→ THE PROBLEM
Keep to one stretch of the data below, the lines from the one with "We ran r²SCAN" up to and including the one with "We ran transition-state theory on", and return that stretch exactly.

[Dataset entries]

Computed values

We ran r²SCAN on HSE06 geometries on the V(N)-H(i) complex in h-BN (P6_3/mmc) (at the measured lattice, charge -1, spin 1/2, about Cs symmetry, nucleus: B with 3 N at 1.42 to 1.46 Å, 2.62 Å from the atom with the most spin, mean of 2 alike) and found that its ¹¹B nuclear quadrupole coupling eQV_zz/h is 3.62 MHz and its Voronoi spin population of the atom is 0.020 electrons.

When the dissociation of adsorbed MoNCl3 into adsorbed MoCl3 and N on Mo/N-terminated β-Mo2N(001) is calculated with harmonic transition-state theory on r²SCAN+rVV10//rev-vdW-DF2 (remark: the same calculation in rev-vdW-DF2 missed its lab check on barriers; a lower path, on which other bonds change too, may exist; a much lower path may exist), the log10 k_fwd (s⁻¹) at 200 °C is -4.8, the log10 k_fwd (s⁻¹) at 300 °C is -1.6, the log10 k_fwd (s⁻¹) at 400 °C is 0.6 and the lg(k_rev/s⁻¹) at 300 °C, site-normalised, unit coverages is 2.1.

We ran transition-state theory on r²SCAN+rVV10 on the reaction O-H* + MoO2(acac)2 → O-MoO2(acac)* + Hacac (MoO2(acac)2 = bis(acetylacetonato)dioxomolybdenum) on OH-terminated amorphous TiO2 (4.1 OH nm⁻²) (1.46 nm² supercell, gas pressure 10 Pa) (remark: this method missed its lab check on sticking probabilities; a lower path may exist; a lower, reacted state exists; one patch of a glass that a learned potential made; the saddle may be that of another motion; with estimated vibrations) and found that its Arrhenius activation energy E_a with the adsorbed state as initial state, T = 250 °C is 0.88 eV, its log10 of the frequency factor for reaction of the adsorbed molecule in s⁻¹ at 250 °C is 12.9, its base-10 logarithm of the unimolecular rate constant from the adsorbed state in s⁻¹ at 250 °C is 4.5, its log10 of the back-reaction rate constant in s⁻¹ at 250 °C is 5.5 and its base-10 logarithm of the reactive sticking coefficient, 250 °C is -0.2.

When an isolated pair of neutral Kr and Cd atoms (lowest electronic state found, positive if the Cd end is positive) is calculated with scalar-relativistic r²SCAN, the dipole moment at R = 0.7 Å is -4.09 D, the dipole moment at R = 0.8 Å is -3.03 D, the dipole moment at R = 0.9 Å is -2.63 D, the dipole moment at R = 1 Å is -2.84 D, the dipole moment at R = 1.1 Å is -3.21 D and the dipole moment at R = 1.2 Å is -3.60 D.

We ran transition-state theory with Eckart tunneling on ωB97M-V//ωB97X-D3(BJ) on the homogeneous gas-phase silylation step WCl5 + SiH2Cl2 → W(SiHCl2)Cl4 + HCl (remark: not checked against measurements; strong spin-orbit coupling is left out) and found that its log10 P_rxn (per collision, T = 100 °C, high-pressure limit) is -23.1, its log10 P_rxn (per collision, T = 200 °C, high-pressure limit) is -19.3, its log10 P_rxn (per collision, T = 300 °C, high-pressure limit) is -16.8 and its log10 P_rxn (per collision, T = 400 °C, high-pressure limit) is -15.0.

When Ru(Al) in α-Al2O3 (ground-state configuration in each charge state) is calculated with HSE06 (remark: the supercell may bias an open shell's anisotropy; not checked against measurements), the (+1/0) charge transition level above the VBM at -1.5% hydrostatic volume change is 2.720 eV, the (+1/0) charge transition level above the VBM at +1.5% hydrostatic volume change is 2.705 eV, the defect level E(+1/0) − E_v, (001) biaxial strain of -2% is 2.673 eV, the defect level E(+1/0) − E_v, (001) biaxial strain of +2% is 2.528 eV, the CTL (+1/0) from the valence band edge at -1% strain, [100] uniaxial loading, most favourable orientation is 2.721 eV and the CTL (+1/0) from the valence band edge at +1% strain, [100] uniaxial loading, most favourable orientation is 2.689 eV.

When *RuH2(PF3) → *RuH2 + *PF3 on the Al-terminated (100) facet of RuAl is calculated with RPBE//rev-vdW-DF2 (remark: this method puts whole depositions too far uphill; an adsorbate has partly split), the energy of reaction with all species adsorbed separately is 0.39 eV.

When the reaction Ir(EtCp)(cod)* → Ir(cyclo[C(CHCH3)CHCHCHCH])(cod)* + H* on Ir(111) precovered with 1.2 (EtCp) per nm² (1.61 nm² cell, cod: 1,5-cyclooctadiene) is calculated with optB88-vdW//rev-vdW-DF2 (remark: the same calculation in rev-vdW-DF2 missed its lab check on clean surfaces' barriers; the barrier may be too high, as the path starts above the reactants' lowest state; any barrier to entering the layer is left out), the E_TS relative to the gas-phase reactant is -0.49 eV.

→ TASK OUTPUT
We ran r²SCAN on HSE06 geometries on the V(N)-H(i) complex in h-BN (P6_3/mmc) (at the measured lattice, charge -1, spin 1/2, about Cs symmetry, nucleus: B with 3 N at 1.42 to 1.46 Å, 2.62 Å from the atom with the most spin, mean of 2 alike) and found that its ¹¹B nuclear quadrupole coupling eQV_zz/h is 3.62 MHz and its Voronoi spin population of the atom is 0.020 electrons.

When the dissociation of adsorbed MoNCl3 into adsorbed MoCl3 and N on Mo/N-terminated β-Mo2N(001) is calculated with harmonic transition-state theory on r²SCAN+rVV10//rev-vdW-DF2 (remark: the same calculation in rev-vdW-DF2 missed its lab check on barriers; a lower path, on which other bonds change too, may exist; a much lower path may exist), the log10 k_fwd (s⁻¹) at 200 °C is -4.8, the log10 k_fwd (s⁻¹) at 300 °C is -1.6, the log10 k_fwd (s⁻¹) at 400 °C is 0.6 and the lg(k_rev/s⁻¹) at 300 °C, site-normalised, unit coverages is 2.1.

We ran transition-state theory on r²SCAN+rVV10 on the reaction O-H* + MoO2(acac)2 → O-MoO2(acac)* + Hacac (MoO2(acac)2 = bis(acetylacetonato)dioxomolybdenum) on OH-terminated amorphous TiO2 (4.1 OH nm⁻²) (1.46 nm² supercell, gas pressure 10 Pa) (remark: this method missed its lab check on sticking probabilities; a lower path may exist; a lower, reacted state exists; one patch of a glass that a learned potential made; the saddle may be that of another motion; with estimated vibrations) and found that its Arrhenius activation energy E_a with the adsorbed state as initial state, T = 250 °C is 0.88 eV, its log10 of the frequency factor for reaction of the adsorbed molecule in s⁻¹ at 250 °C is 12.9, its base-10 logarithm of the unimolecular rate constant from the adsorbed state in s⁻¹ at 250 °C is 4.5, its log10 of the back-reaction rate constant in s⁻¹ at 250 °C is 5.5 and its base-10 logarithm of the reactive sticking coefficient, 250 °C is -0.2.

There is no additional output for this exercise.